Show every line of the data that contains the string "functional".
[Supplied records Boundary: Start]
DFT results

Q: What does GAM give for Fe5Ag4Ni (Pmmm) (remark: doubtful: it includes the strain energy of another functional's geometry)?
A: The heat of formation is 0.44 eV per atom.

Task: estimate the PBEsol result for TiNiAl2 (P3m1, no. 156).
Answer: near-Fermi-level density of states (DOS, window half-width ≈ 0.4 eV) 0.674 states/eV per atom

Task: estimate the PBEsol result for ordered Cd0.5Zn0.5S (P-4m2, no. 115).
Answer: cell volume per atom 21.8 Å3/atom

Task: estimate the OFR2 result for Ti7Cr6 (R-3m, no. 166).
Answer: calculated electronic band gap 0.00 eV

Q: What does r2SCAN+SOC give for a neutral vacant C site (next to 1 Ta and 5 Ti) in TaTi3C4 (Cmmm, no. 65) (48 atoms per supercell, pure elements as reference) (remark: doubtful: it includes the strain energy of another functional's geometry)?
A: The formation energy E_f is 0.97 eV.

Task: estimate the r2SCAN result for a substitutional Mg impurity at the Au site in Ba3Au2Zn2As4 (P-3m1, no. 164) (on 1 of 6 sublattice sites) (remark: doubtful).
Answer: total magnetic moment per cell 0.335 μ_B and maximum spin magnetic moment on a single atom 0.007 μ_B

Task: estimate the HSE06 result for the (010) surface of V3WRu2 (Cmmm) (12.7 Å film).
Answer: electron work function 4.91 eV

Task: estimate the HSE06 result for BaAgI3(001) (C2/m, no. 12) (slab thickness = 20.3 Å).
Answer: mean nearest-neighbour distance 2.970 Å, z_max − z_min of the slab's atomic positions 18.41 Å and minimum atomic pair distance r_min 2.799 Å

Task: estimate the LDA result for a neutral Al vacancy in RbKAlF5 (Pmmm) (32-atom cell).
Answer: total magnetic moment per cell 2.997 μ_B and maximum spin magnetic moment on a single atom 0.517 μ_B

Q: What does PBEsol+SOC give for LiCo2O4 (Fd-3m, no. 227)?
A: The near-Fermi-level density of states (DOS, window half-width ≈ 0.4 eV) is 0.768 states/eV per atom, the maximum spin magnetic moment on a single atom is 0.416 μ_B and the largest single-atom μ_orb (magnitude) is 0.055 μ_B.

Q: What does r2SCAN give for a neutral vacant Se site in Y2CuSe (P21/m, no. 11) (32-atom simulation cell)?
A: The average nearest-neighbor outward relaxation at the defect site is -0.048 Å and the largest displacement magnitude among host-lattice atoms is 0.077 Å.

Task: estimate the r2SCAN result for Co3Cu (R-3m, no. 166).
Answer: near-Fermi-level density of states (DOS, window half-width ≈ 0.2 eV) 0.687 states/eV per atom, Fermi-surface average of vF 4.201 10⁵ m/s, spin polarization near EF -61.73 % and maximum spin magnetic moment on a single atom 1.905 μ_B

Q: What does PBEsol give for K2H2SeS (P1, no. 1)?
A: The energy relative to the composition-weighted average of KHSe and KHS in their Cc forms is 0.738 meV atom⁻¹.

Q: What does mBEEF give for a substitutional Pt impurity at the Ir site (4-fold site) in Mg2Ir5AlB2 (P4/mbm, no. 127) (on 1 of 20 sublattice sites) (remark: doubtful: it includes the strain energy of another functional's geometry)?
A: The ΔE_sub is -0.18 eV.

Task: estimate the rVV10 result for a two-dimensional structure of BiGaSnTe (R3m, no. 160) (1-layer slab) (remark: doubtful).
Answer: electron affinity 4.15 eV

Task: estimate the PBEsol result for Mn2PdPtTe8 (C2/m).
Answer: heat of formation -0.27 eV per atom

Q: What does HSE06+BSE give for pyrochlore scandium disilicate?
A: The Eb (lowest direct exciton) is 0.940 eV, the energy of the first bright exciton is 4.924 eV and the n(589 nm) with excitonic effects is 2.004.
Experimentally, Sc2Si2O7 (thortveitite, C2/m) has a refractive index of 1.809 (single crystal, at 589 nm, greatest principal value).

Q: What does r2SCAN give for a substitutional O impurity at the N site (4-fold site) in sodium azide (R-3m, no. 166) (on 1 of 39 sublattice sites) (remark: doubtful: the cell's symmetry or starting geometry may have kept it from a lower structure)?
A: The average distance from the dopant site to its nearest neighbor is 1.254 Å.

Task: estimate the optB88-vdW result for TiNbMo(11-20) (P3m1, no. 156) (slab thickness = 6.7 Å) (remark: doubtful: it includes the strain energy of another functional's geometry).
Answer: E_surf 2.47 J m⁻²

Task: estimate the r2SCAN result for tetragonal palladium(II) fluoride(001) (slab thickness = 6.9 Å).
Answer: near-Fermi-level density of states (DOS, window half-width ≈ 0.2 eV) 0.781 states/eV per atom

Q: What does PBEsol+DMFT give for a neutral vacant Mn site in lambda-manganese dioxide (24-atom simulation cell) (remark: not the ground state)?
A: The long-time d-shell moment in the paramagnet (maximum over sites) is 2.920 μ_B and the largest instantaneous d-electron local moment is 3.142 μ_B.

Q: What does PBEsol give for Ru substituting for Cu in triclinic CuWO4 (P-1) (1 in 4) (remark: not the ground state)?
A: The near-Fermi-level density of states (DOS, window half-width ≈ 0.4 eV) is 0.434 states/eV per atom, the spin polarization near EF is -61.49 %, the total magnetic moment per cell is 3 μ_B and the maximum spin magnetic moment on a single atom is 0.839 μ_B.

Task: estimate the vdW-DF2 result for a substitutional Pb impurity at the Sc site (3-fold site) in Sc2Ge3S3Te3 (R3m, no. 160) (on 1 of 6 sublattice sites).
Answer: near-Fermi-level density of states (DOS, window half-width ≈ 0.4 eV) 0.183 states/eV per atom

Task: estimate the EAM (force field) result for Ti3Mo3Al2(10-10) (R32, no. 155) (slab thickness = 10.2 Å).
Answer: E_surf 1.41 J m⁻²

Task: estimate the AM05 result for the (110) surface of Pd7SnP2 (Fmmm) (5.9 Å film).
Answer: near-Fermi-level density of states (DOS, window half-width ≈ 0.2 eV) 0.460 states/eV per atom

Task: estimate the HSE06 result for NbMo2Pt2Si6 (Cm).
Answer: calculated electronic band gap 0.00 eV

Task: estimate the PBEsol result for IrRhZn4Si2(11-20) (P-6m2, no. 187) (slab thickness = 6.0 Å) (remark: doubtful).
Answer: near-Fermi-level density of states (DOS, window half-width ≈ 0.2 eV) 0.475 states/eV per atom

Task: estimate the rVV10 result for a substitutional Bi impurity at the Zr site in zirconium pentatelluride (Cmcm, no. 63) (on 1 of 6 sublattice sites) (remark: doubtful).
Answer: ΔE_sub 3.36 eV

Q: What does HSE06 give for Sc3As2 (Pnma, no. 62) (remark: doubtful: it includes the strain energy of another functional's geometry)?
A: The heat of formation is -1.34 eV per atom.

Q: What does MACE-MPA-0 (machine-learned potential) give for Cu2CdGeSe3S (Cm, no. 8)?
A: The cell volume per atom is 23.0 Å3/atom.

Q: What does BEEF-vdW give for Sc2Co3Cu2Au2 (Fmm2, no. 42)?
A: The near-Fermi-level density of states (DOS, window half-width ≈ 0.4 eV) is 0.695 states/eV per atom, the spin polarization near EF is -29.44 % and the maximum spin magnetic moment on a single atom is 1.358 μ_B.

Q: What does BEEF-vdW give for HfFe2Al (P4/mmm, no. 123)?
A: The heat of formation is -0.32 eV per atom.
[Supplied records Boundary: End]
● Completed exercise
Q: What does GAM give for Fe5Ag4Ni (Pmmm) (remark: doubtful: it includes the strain energy of another functional's geometry)?
Q: What does r2SCAN+SOC give for a neutral vacant C site (next to 1 Ta and 5 Ti) in TaTi3C4 (Cmmm, no. 65) (48 atoms per supercell, pure elements as reference) (remark: doubtful: it includes the strain energy of another functional's geometry)?
Q: What does mBEEF give for a substitutional Pt impurity at the Ir site (4-fold site) in Mg2Ir5AlB2 (P4/mbm, no. 127) (on 1 of 20 sublattice sites) (remark: doubtful: it includes the strain energy of another functional's geometry)?
Task: estimate the optB88-vdW result for TiNbMo(11-20) (P3m1, no. 156) (slab thickness = 6.7 Å) (remark: doubtful: it includes the strain energy of another functional's geometry).
Q: What does HSE06 give for Sc3As2 (Pnma, no. 62) (remark: doubtful: it includes the strain energy of another functional's geometry)?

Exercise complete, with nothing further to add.